■ **Work instruction**
Every line below between the line holding "Co 2.463 5.689 5" and the line holding "Co 6.158 4.978 7.001", inclusive, should be repeated exactly, and all other lines omitted.

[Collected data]

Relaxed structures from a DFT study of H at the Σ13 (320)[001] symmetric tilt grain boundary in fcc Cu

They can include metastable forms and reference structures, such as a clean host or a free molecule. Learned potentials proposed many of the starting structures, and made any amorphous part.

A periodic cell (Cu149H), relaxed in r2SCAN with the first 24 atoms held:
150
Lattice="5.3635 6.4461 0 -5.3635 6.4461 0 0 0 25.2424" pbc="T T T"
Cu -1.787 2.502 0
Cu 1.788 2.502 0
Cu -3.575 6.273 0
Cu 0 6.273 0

* * *

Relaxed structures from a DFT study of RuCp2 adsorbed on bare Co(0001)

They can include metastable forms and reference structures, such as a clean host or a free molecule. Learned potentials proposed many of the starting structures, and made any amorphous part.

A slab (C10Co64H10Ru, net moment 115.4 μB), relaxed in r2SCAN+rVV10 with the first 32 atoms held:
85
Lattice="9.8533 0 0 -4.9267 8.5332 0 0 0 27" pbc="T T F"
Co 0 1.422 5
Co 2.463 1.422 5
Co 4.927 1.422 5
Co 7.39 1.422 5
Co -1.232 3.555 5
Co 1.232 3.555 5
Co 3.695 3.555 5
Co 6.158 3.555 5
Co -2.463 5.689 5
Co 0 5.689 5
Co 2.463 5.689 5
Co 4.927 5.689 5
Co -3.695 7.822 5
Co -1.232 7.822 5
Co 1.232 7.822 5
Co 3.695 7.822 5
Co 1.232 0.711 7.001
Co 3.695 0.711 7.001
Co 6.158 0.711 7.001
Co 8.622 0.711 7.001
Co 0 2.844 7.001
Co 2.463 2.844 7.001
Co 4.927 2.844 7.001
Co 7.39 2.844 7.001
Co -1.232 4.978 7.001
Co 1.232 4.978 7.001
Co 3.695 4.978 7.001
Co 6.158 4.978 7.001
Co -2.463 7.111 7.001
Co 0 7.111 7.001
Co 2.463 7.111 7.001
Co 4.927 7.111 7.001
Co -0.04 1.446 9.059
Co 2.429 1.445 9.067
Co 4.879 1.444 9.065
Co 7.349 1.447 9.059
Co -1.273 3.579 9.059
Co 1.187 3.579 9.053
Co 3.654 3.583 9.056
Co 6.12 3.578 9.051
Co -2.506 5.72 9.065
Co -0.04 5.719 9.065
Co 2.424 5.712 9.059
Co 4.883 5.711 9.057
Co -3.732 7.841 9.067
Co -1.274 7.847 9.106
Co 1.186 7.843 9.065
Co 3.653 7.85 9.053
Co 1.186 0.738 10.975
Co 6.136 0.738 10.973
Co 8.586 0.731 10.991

■ **Exercise response**
Co 2.463 5.689 5
Co 4.927 5.689 5
Co -3.695 7.822 5
Co -1.232 7.822 5
Co 1.232 7.822 5
Co 3.695 7.822 5
Co 1.232 0.711 7.001
Co 3.695 0.711 7.001
Co 6.158 0.711 7.001
Co 8.622 0.711 7.001
Co 0 2.844 7.001
Co 2.463 2.844 7.001
Co 4.927 2.844 7.001
Co 7.39 2.844 7.001
Co -1.232 4.978 7.001
Co 1.232 4.978 7.001
Co 3.695 4.978 7.001
Co 6.158 4.978 7.001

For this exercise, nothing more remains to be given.